(PROBLEM DESCRIPTION): Select the lines of the records containing the word "summing" and list them.

----- LISTED RECORDS -----

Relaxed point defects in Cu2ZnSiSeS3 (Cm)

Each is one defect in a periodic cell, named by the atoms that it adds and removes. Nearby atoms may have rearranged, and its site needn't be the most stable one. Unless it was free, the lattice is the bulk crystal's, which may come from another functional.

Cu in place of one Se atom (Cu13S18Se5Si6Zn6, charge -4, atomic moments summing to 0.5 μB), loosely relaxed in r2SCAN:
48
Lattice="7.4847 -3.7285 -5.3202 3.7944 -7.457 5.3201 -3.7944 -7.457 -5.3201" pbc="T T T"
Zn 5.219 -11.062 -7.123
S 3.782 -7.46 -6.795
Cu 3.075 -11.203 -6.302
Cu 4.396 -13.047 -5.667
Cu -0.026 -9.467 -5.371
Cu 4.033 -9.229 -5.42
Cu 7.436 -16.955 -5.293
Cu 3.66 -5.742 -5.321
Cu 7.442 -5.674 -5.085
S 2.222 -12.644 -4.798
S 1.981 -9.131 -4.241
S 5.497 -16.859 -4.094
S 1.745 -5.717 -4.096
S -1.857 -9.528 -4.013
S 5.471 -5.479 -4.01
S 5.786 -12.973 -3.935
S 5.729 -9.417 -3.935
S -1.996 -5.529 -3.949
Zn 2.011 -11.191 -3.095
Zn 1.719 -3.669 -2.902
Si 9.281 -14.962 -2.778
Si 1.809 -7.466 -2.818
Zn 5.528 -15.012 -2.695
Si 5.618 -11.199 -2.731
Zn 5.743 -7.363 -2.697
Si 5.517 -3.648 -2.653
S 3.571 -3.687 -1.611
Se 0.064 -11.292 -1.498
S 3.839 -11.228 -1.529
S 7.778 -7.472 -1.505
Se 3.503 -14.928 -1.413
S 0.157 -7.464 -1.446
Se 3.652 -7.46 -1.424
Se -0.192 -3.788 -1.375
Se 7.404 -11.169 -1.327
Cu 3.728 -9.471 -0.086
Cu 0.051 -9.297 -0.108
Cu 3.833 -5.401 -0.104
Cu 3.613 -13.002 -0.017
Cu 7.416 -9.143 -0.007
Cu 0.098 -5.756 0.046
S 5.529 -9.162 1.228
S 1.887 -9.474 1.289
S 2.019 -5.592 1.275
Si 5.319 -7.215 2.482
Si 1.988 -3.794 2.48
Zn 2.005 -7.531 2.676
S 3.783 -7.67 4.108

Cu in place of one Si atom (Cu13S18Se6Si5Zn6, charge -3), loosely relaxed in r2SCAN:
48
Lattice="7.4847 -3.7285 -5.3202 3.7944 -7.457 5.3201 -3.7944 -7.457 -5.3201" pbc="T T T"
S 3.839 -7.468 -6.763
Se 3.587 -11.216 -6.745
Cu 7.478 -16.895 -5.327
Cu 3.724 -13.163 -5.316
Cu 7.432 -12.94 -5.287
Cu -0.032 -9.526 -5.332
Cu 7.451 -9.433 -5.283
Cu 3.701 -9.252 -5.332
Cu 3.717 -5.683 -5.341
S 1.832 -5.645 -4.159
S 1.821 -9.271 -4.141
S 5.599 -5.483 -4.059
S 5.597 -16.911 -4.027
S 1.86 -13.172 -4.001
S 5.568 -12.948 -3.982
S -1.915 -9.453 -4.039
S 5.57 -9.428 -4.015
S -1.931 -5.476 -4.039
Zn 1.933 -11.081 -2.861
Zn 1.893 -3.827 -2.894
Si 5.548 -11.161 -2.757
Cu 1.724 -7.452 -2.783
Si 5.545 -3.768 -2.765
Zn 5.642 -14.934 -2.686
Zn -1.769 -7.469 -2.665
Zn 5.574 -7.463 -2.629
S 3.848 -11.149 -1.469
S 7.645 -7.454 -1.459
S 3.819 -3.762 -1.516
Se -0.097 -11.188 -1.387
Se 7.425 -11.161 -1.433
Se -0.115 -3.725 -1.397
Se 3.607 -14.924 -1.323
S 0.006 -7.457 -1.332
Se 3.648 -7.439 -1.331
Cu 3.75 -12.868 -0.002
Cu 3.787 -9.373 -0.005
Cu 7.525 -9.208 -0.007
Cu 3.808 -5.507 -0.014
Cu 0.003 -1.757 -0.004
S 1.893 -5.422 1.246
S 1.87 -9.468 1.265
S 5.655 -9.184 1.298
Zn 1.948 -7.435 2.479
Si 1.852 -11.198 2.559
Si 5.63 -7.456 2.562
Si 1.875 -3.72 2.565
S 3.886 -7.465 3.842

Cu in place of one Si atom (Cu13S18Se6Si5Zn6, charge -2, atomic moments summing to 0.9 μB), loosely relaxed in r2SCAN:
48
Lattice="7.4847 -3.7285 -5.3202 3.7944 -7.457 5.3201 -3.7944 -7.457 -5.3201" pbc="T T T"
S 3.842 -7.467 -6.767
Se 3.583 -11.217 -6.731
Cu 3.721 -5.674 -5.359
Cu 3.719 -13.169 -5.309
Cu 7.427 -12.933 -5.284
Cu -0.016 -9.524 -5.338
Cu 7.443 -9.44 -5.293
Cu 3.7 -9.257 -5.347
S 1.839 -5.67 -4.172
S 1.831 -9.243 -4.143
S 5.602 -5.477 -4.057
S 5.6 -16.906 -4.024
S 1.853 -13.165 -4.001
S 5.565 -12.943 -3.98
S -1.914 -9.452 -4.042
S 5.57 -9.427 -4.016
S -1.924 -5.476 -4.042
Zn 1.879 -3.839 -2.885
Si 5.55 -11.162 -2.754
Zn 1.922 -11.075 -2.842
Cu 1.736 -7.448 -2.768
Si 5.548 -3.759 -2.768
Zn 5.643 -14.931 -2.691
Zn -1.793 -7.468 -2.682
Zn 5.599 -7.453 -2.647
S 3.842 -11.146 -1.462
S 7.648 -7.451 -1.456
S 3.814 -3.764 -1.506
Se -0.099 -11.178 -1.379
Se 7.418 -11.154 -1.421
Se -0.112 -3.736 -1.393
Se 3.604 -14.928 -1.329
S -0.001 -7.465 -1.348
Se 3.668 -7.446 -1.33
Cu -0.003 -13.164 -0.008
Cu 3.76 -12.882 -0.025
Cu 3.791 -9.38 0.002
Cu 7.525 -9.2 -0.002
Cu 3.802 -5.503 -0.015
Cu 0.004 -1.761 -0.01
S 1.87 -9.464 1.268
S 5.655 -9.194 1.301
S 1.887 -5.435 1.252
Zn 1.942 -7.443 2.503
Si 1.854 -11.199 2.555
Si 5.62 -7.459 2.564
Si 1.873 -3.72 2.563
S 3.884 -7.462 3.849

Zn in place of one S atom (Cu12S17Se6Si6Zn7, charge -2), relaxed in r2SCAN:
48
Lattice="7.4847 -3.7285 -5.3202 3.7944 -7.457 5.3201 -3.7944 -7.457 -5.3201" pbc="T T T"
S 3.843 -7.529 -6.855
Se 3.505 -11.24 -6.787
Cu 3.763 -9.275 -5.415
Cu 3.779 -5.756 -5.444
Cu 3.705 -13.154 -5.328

-----

(TASK SOLUTION):
Cu in place of one Se atom (Cu13S18Se5Si6Zn6, charge -4, atomic moments summing to 0.5 μB), loosely relaxed in r2SCAN:
Cu in place of one Si atom (Cu13S18Se6Si5Zn6, charge -2, atomic moments summing to 0.9 μB), loosely relaxed in r2SCAN:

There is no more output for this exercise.